▶ [Prompt] Return only the lines starting at the line that contains "We ran DFT (PBEsol) on dihafnium" and ending with the final line of the listing; include both endpoints.
----
First-principles data

We ran rVV10 on SiH2Br2 (C2/c, monoclinic) (at 4 GPa) and found that its harmonic average of the effective mass of holes over crystal directions is 1.226 m₀.
We ran MACE-MPA-0 (machine-learned potential) on TiV5W2 (I4/mmm) and found that its isotropic shear modulus μ (Hill approximation) is 46.20 GPa, its VRH Young's modulus is 128.8 GPa, its single-crystal elastic constant C11 is 302.7 GPa, its single-crystal elastic constant C12 is 147.6 GPa, its single-crystal elastic constant C13 is 153.0 GPa and its single-crystal elastic constant C33 is 319.4 GPa.
When Hf3ZrO8 (P-4m2, tetragonal) (biaxial ε_∥ = -1%, (110) plane) is calculated with optB88-vdW, the strain energy is 2.998 meV per atom and the mean in-plane stress (negative in compression) is -4.476 GPa.
We ran DFT (PBEsol) on dihafnium silicide (Hf2Si) (I4/mcm, tetragonal) (uniaxial strain ε = -1.5% along [100]) and found that its DOS within ~0.2 eV of E_F is 0.416 states/eV per atom, its strain energy is 2.988 meV per atom and its uniaxial stress (tension positive) is -3.445 GPa.
When C4H9As7 (P21/m, monoclinic) is calculated with MS0 (remark: doubtful: it includes the strain energy of another functional's geometry), the E_f is 0.24 eV/atom.
We ran DFT (PBEsol) on ZrMo2 (Fd-3m, cubic) (keeping the ZrCo2 lattice) and found that its incompressibility is 554 GPa. Experimentally, unstrained ZrMo2 (C15, Fd-3m) has a bulk modulus of 200.4 GPa (sample with 5% Mo second phase, 0.7% porosity, ultrasonic velocities).
When PtCu5Al (R3m, rhombohedral) is calculated with DFT (r2SCAN), the cell volume per atom is 12.7 Å^3/atom.
We ran hybrid DFT (HSE06) on MgZrSi2O7 (C2, monoclinic) and found that its conduction-band effective mass is 1.20 m₀.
----
▶ [Task response]
We ran DFT (PBEsol) on dihafnium silicide (Hf2Si) (I4/mcm, tetragonal) (uniaxial strain ε = -1.5% along [100]) and found that its DOS within ~0.2 eV of E_F is 0.416 states/eV per atom, its strain energy is 2.988 meV per atom and its uniaxial stress (tension positive) is -3.445 GPa.
When C4H9As7 (P21/m, monoclinic) is calculated with MS0 (remark: doubtful: it includes the strain energy of another functional's geometry), the E_f is 0.24 eV/atom.
We ran DFT (PBEsol) on ZrMo2 (Fd-3m, cubic) (keeping the ZrCo2 lattice) and found that its incompressibility is 554 GPa. Experimentally, unstrained ZrMo2 (C15, Fd-3m) has a bulk modulus of 200.4 GPa (sample with 5% Mo second phase, 0.7% porosity, ultrasonic velocities).
When PtCu5Al (R3m, rhombohedral) is calculated with DFT (r2SCAN), the cell volume per atom is 12.7 Å^3/atom.
We ran hybrid DFT (HSE06) on MgZrSi2O7 (C2, monoclinic) and found that its conduction-band effective mass is 1.20 m₀.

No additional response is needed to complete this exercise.